**Assignment**
Look below for the line that has "According to ML-r²SCAN, a". Set down the lines from there through the line that has "At the ML-r2SCAN+rVV10 level, Nb5V3S20", exactly as written.

**Data provided**

==================================================

Estimates, from a fitted model

Columns: ML-estimated Debye temperature [K]; ML-estimated bulk modulus [GPa]
Pt2Ce, 223 159
TiGe7, 357 85
BaSe2Bi2, 161 39.4
Sn6Ti6Y, 372 104
TiSi0.5C0.5, 714 179
Pd2NaSi2, 297 99
BLaOSSe, 215 37.7
Ni3GaSi, 380 174
Ca5Sb1.5As1.5, 292 42.9
RhGaCu2, 364 167
BaRu2Mg2, 209 59
AuGe2As2, 226 56
Ba0.42Ni4Sb4.96Sn7.04, 269 84
CrNa5Cl8 (Cmmm, #65), 258 22.8
Cu2InSb2Se2O4, 246 57
EuAu0.465Cu1.395P2, 263 80
Yb3Co5O12, 463 187
MoAs, 440 178
EuCu2As1.92Sb0.08, 230 63
Li2AgAs, 300 54
Ba2Cu2MgS2O2, 314 73
Al0.92Au0.08Br3, 115 8.3
EuOs4P12, 466 181
Ba2LaAg5Se6, 191 47.0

Q: What does ML-r2SCAN give for YOF in P63/mmc?
A: The mean electron effective mass is 0.9 m_e.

ML-HSE06 with spin–orbit coupling gives the In₀.₁₈₇₅Al₀.₈₁₂₅As/Ge interface on InP(001) (remark: this method failed a lab check) a hole barrier from the first layer into the second of -1.05 eV.
ML-HSE06 with spin–orbit coupling gives the GaP/Zn₀.₄₃₇₅Mg₀.₅₆₂₅S interface on InP(001) (remark: this method failed a lab check) a hole barrier from the first layer into the second of 1.57 eV.
ML-HSE06 with spin–orbit coupling predicts that the Ge₀.₉₃₇₅Sn₀.₀₆₂₅/AlAs₀.₅₆₂₅Sb₀.₄₃₇₅ interface on GaAs(001) (remark: this method failed a lab check) has a hole barrier from the first layer into the second of 0.66 eV.
ML-HSE06 with spin–orbit coupling gives the Hg₀.₀₆₂₅Zn₀.₉₃₇₅Se/In₀.₁₂₅Al₀.₈₇₅P interface on GaAs(001) (remark: this method failed a lab check) a hole barrier from the first layer into the second of -0.01 eV.
ML-HSE06 with spin–orbit coupling gives the In₀.₈₁₂₅Ga₀.₁₈₇₅P/InP interface on In₀.₃₁₂₅Al₀.₆₈₇₅As₀.₈₇₅Sb₀.₁₂₅(001) (remark: this method failed a lab check) a hole barrier from the first layer into the second of 0.02 eV.
ML-HSE06 with spin–orbit coupling predicts that the GaSb/In₀.₁₈₇₅Al₀.₃₁₂₅Ga₀.₅Sb interface on Al₀.₈₁₂₅Ga₀.₁₈₇₅Sb(001) (remark: this method failed a lab check) has a hole barrier from the first layer into the second of 0.13 eV.
ML-HSE06 with spin–orbit coupling predicts that In0.0625Al0.125Ga0.8125N/CdO on AlN(0001) (remark: this method failed a lab check) has a hole barrier from the first layer into the second of -0.48 eV.
ML-HSE06 with spin–orbit coupling gives the Al₀.₁₈₇₅Ga₀.₈₁₂₅As₀.₃₇₅Sb₀.₆₂₅/Al₀.₅Ga₀.₅Sb interface on Al₀.₆₂₅Ga₀.₃₇₅Sb(001) (remark: this method failed a lab check) a hole barrier from the first layer into the second of 0.12 eV.
ML-HSE06 with spin–orbit coupling predicts that ZnSe0.75Te0.25/Si0.9375Sn0.0625 on Ge(110) (remark: this method failed a lab check) has a hole barrier from the first layer into the second of -0.57 eV.
ML-HSE06 with spin–orbit coupling predicts that the In₀.₆₈₇₅Al₀.₃₁₂₅P/AlAs interface on GaAs₀.₈₇₅Sb₀.₁₂₅(001) (remark: this method failed a lab check) has a hole barrier from the first layer into the second of -0.07 eV.
ML-HSE06 with spin–orbit coupling predicts that the GaAs₀.₃₁₂₅Sb₀.₆₈₇₅/ZnSe₀.₅Te₀.₅ interface on GaAs(001) (remark: this method failed a lab check) has a hole barrier from the first layer into the second of 1.06 eV.
ML-HSE06 with spin–orbit coupling predicts that the InSb/In₀.₈₁₂₅Al₀.₁₈₇₅P interface on InP(001) (remark: this method failed a lab check) has a hole barrier from the first layer into the second of 1.60 eV.
ML-HSE06 with spin–orbit coupling predicts that the MgSe₀.₀₆₂₅Te₀.₉₃₇₅/MgTe interface on CdTe(001) (remark: this method failed a lab check) has a hole barrier from the first layer into the second of 0.01 eV.
ML-HSE06 with spin–orbit coupling predicts that the In₀.₆₈₇₅Al₀.₃₁₂₅As₀.₈₁₂₅P₀.₁₈₇₅/ZnS₀.₇₅Te₀.₂₅ interface on GaAs(001) (remark: this method failed a lab check) has a hole barrier from the first layer into the second of 0.66 eV.
ML-HSE06 with spin–orbit coupling gives the GaSb/In₀.₈₇₅Al₀.₁₂₅P₀.₆₈₇₅Sb₀.₃₁₂₅ interface on Zn₀.₆₈₇₅Cd₀.₃₁₂₅S(001) (remark: this method failed a lab check) a hole barrier from the first layer into the second of 0.70 eV.
ML-HSE06 with spin–orbit coupling predicts that the In₀.₁₈₇₅Al₀.₁₂₅Ga₀.₆₈₇₅As₀.₅P₀.₅/In₀.₀₆₂₅Al₀.₃₁₂₅Ga₀.₆₂₅As interface on InP(001) (remark: this method failed a lab check) has a hole barrier from the first layer into the second of -0.04 eV.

{"compound": "melt-quenched amorphous Si0.83Ca0.17O0.206N1.083", "method": "ML-r²SCAN with HSE06's shift", "remark": "a learned potential made the glass; this method failed a lab check", "estimated band gap energy by the Tauc method [eV]": 4.62}
{"compound": "Y0.5Bi0.5ScO3/K0.5Na0.5NbO3 on SrZr0.75Sn0.25O3(001)", "method": "an ML model of a dielectric-dependent hybrid + SOC", "remark": "this method failed a lab check", "conduction band discontinuity ΔE_c (positive if higher in K0.5Na0.5NbO3) [eV]": -1.74}
{"compound": "a-Ga43Nb20Ta19Co18", "method": "ML-DFT-r2SCAN", "remark": "a learned potential made the glass", "ρ [g/cm³]": 9.94}
{"compound": "Ta2S9", "space_group": "C2/c, No. 15", "method": "ML-r²SCAN+rVV10", "remark": "without LO-TO splitting", "highest Γ-point phonon frequency [cm-1]": 542}
{"compound": "YCuS2(100) on a BaAu2P4(001) substrate", "method": "ML-r²SCAN+rVV10", "remark": "this method failed a lab check", "W_sep [J m⁻²]": 0.71}
{"compound": "TaAgF6", "space_group": "R-3, No. 148", "system": "(01-12) surface", "method": "ML-r²SCAN+rVV10", "surface energy per unit area [J m⁻²]": 0.23}
{"compound": "La4O4ICl3", "space_group": "P4mm", "system": "at 300 K", "method": "ML-r²SCAN+rVV10", "lattice thermal conductivity κ_l in the absence of isotopic disorder [W/mK]": 4.5}
{"compound": "SrGaSn3PdPt4", "space_group": "R3", "method": "ML-DFT-r2SCAN", "enthalpy of formation [eV/atom]": -0.67}
{"compound": "Cu2Co3Ta10C15", "space_group": "Immm, No. 71", "system": "(001) surface", "method": "ML-DFT-r2SCAN", "WF [eV]": 4.20}
{"compound": "InRu on amorphous ZrO2", "method": "ML-DFT-r2SCAN", "remark": "a learned potential made the glass; this method failed a lab check", "Φ_m,eff [eV]": 3.97}
{"compound": "In2Si3Zn", "space_group": "P4/mmm, No. 123", "method": "ML-DFT-PBEsol", "electron-phonon resistivity at 300 K [uOhm cm]": 12.2}
{"compound": "LaInO3(100) on a B6As(0001) substrate", "method": "ML-r²SCAN+rVV10", "remark": "this method failed a lab check", "W_sep [J m⁻²]": 3.13}
{"compound": "melt-quenched amorphous Fe37Ni9Ge54", "method": "ML-DFT-r2SCAN", "remark": "a learned potential made the glass; the modulus is about 15% above a fully relaxed glass's", "Young's modulus E [GPa]": 94}
{"compound": "GaAg2Pd2", "space_group": "C2/m, No. 12", "method": "ML-r²SCAN+rVV10", "elastic shear modulus [GPa]": 35.6}
{"compound": "WVCa2O6", "space_group": "P21/c, No. 14", "system": "(010) surface", "method": "ML-DFT-r2SCAN", "IP [eV]": 3.81}
{"compound": "Rh2Pt3IrMo6", "space_group": "Pmm2, No. 25", "method": "ML-DFT-r2SCAN", "elastic shear modulus [GPa]": 153}
{"compound": "V2Mg5N7", "space_group": "P-1, No. 2", "method": "ML-DFT-r2SCAN", "estimated energy gap [eV]": 1.06}
{"compound": "ZrSF2", "space_group": "Pmma, No. 51", "method": "ML-DFT-r2SCAN", "high-frequency relative permittivity": 4.99}
{"compound": "Rh3PdNa3S8", "space_group": "R-3m, No. 166", "system": "(01-18) surface, from the bulk band edges", "method": "ML-DFT-HSE06", "IP [eV]": 5.61}
{"compound": "BeO(10-10)/Bi4Si3O12(110) heterojunction", "method": "ML-r²SCAN+rVV10 with HSE06 band edges", "valence band discontinuity ΔE_v (positive if higher in BeO) [eV]": -0.72}
{"compound": "amorphous In8Ta13Se58S21", "method": "ML-DFT-r2SCAN", "remark": "a learned potential made the glass", "static dielectric constant ε_0": 12.9}
{"compound": "RhKF4", "space_group": "C2/c, No. 15", "system": "(001) surface, from the bulk band edges", "method": "ML-DFT-HSE06", "IP [eV]": 7.48}
{"compound": "HgAg2GeS4", "space_group": "Pna21, No. 33", "method": "ML-DFT-r2SCAN", "average electron effective mass [m_0]": 0.156}
{"compound": "RhFe3B4", "space_group": "Pm", "system": "Fe and Rh on each other's sites, charge: 0", "method": "ML-DFT-r2SCAN", "total energy change on exchanging the positions of two nearby atoms [eV]": -0.10}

Surrogate-model predictions for possibly hypothetical materials (not simulated directly)

At the ML-r2SCAN+rVV10 with HSE06 band edges level, Li(110) on TiO2(001) (anatase structure) shows an n-type SBH of -0.07 eV.
At the ML-r²SCAN level, Sr3Ga2Si4 (C2/m) shows a modulus of elasticity in shear of 42.4 GPa.
According to ML-r²SCAN, a dilute solid solution of rhodium in Nb (niobium) (P63/mmc) has a solution energy relative to the elemental solute of -1.08 eV.
According to ML-r²SCAN, ErH2 on Si(001), with segregated Sr has a specific interface energy γ_i of 0.44 J/m2.
At the ML-r2SCAN with hybrid band edges level, the single-layer tungsten diselenide/a-Si0.8Dy0.2O1.63N0.18 interface (remark: a learned potential made the glass; this method failed a lab check; 4f levels left out) shows a conduction-band offset ΔE_c (Si0.8Dy0.2O1.63N0.18 relative to WSe2) of 1.97 eV.
At the ML-r2SCAN with HSE06 band edges level, O incorporated on the F sublattice in Au2CsF7 (C2/c) (remark: further charges may be stable) shows a (0/-) acceptor level above the valence band of 3.14 eV.
At the ML-r2SCAN+rVV10 level, Nb5V3S20 (Cm) shows a predicted band gap E_g of 0.00 eV.
According to ML-r²SCAN, Li and Y on each other's sites in Y3LiTe7 (P-1) (charge: 0) has a formation energy of a pair of neighbouring anti-site defects of 0.61 eV.
According to ML-r2SCAN+rVV10, a neutral missing Ce atom in Ce4PtS2 (P1) (Ce-rich chemical potentials) has an E_f of 1.82 eV.
At the ML-PBEsol level, Mg3Mn2N6Zr6 (P2/m) shows a K_0 of 151 GPa.
At the ML-r2SCAN+rVV10 level, amorphous 85.7ZnO·5.8Ga2O3·8.5GeO2 (remark: a learned potential made the glass) shows a density ρ of 5.37 g/cm³.
At the ML-r2SCAN+rVV10 level, a-Si23Te15S62 (remark: a learned potential made the glass) shows a density ρ of 2.60 g/cm³.
At the ML-r²SCAN level, SrZnIn3 (Pnma) shows a predicted band gap E_g of 0.00 eV.
According to ML-r2SCAN+rVV10, the cobalt monosilicide (001)–palladium(001) interface (remark: this method failed a lab check) has a work of interfacial separation per unit area of 4.10 J/m2.
At the ML model of a learned potential level, amorphous 88.9SiO2·8.9Al2O3·2.2La2O3 shows a density ρ of 2.41 g/cm³.
At the ML-r2SCAN+rVV10 level, the single-layer hafnium diselenide/nickel disilicide (110) interface shows a W_ad (unrelaxed) of 0.36 J/m2.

Estimates, from a fitted model

Li₅ZrAs₃ | ML-estimated band gap | 2.08 eV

==================================================

**Written answer**
According to ML-r²SCAN, a dilute solid solution of rhodium in Nb (niobium) (P63/mmc) has a solution energy relative to the elemental solute of -1.08 eV.
According to ML-r²SCAN, ErH2 on Si(001), with segregated Sr has a specific interface energy γ_i of 0.44 J/m2.
At the ML-r2SCAN with hybrid band edges level, the single-layer tungsten diselenide/a-Si0.8Dy0.2O1.63N0.18 interface (remark: a learned potential made the glass; this method failed a lab check; 4f levels left out) shows a conduction-band offset ΔE_c (Si0.8Dy0.2O1.63N0.18 relative to WSe2) of 1.97 eV.
At the ML-r2SCAN with HSE06 band edges level, O incorporated on the F sublattice in Au2CsF7 (C2/c) (remark: further charges may be stable) shows a (0/-) acceptor level above the valence band of 3.14 eV.
At the ML-r2SCAN+rVV10 level, Nb5V3S20 (Cm) shows a predicted band gap E_g of 0.00 eV.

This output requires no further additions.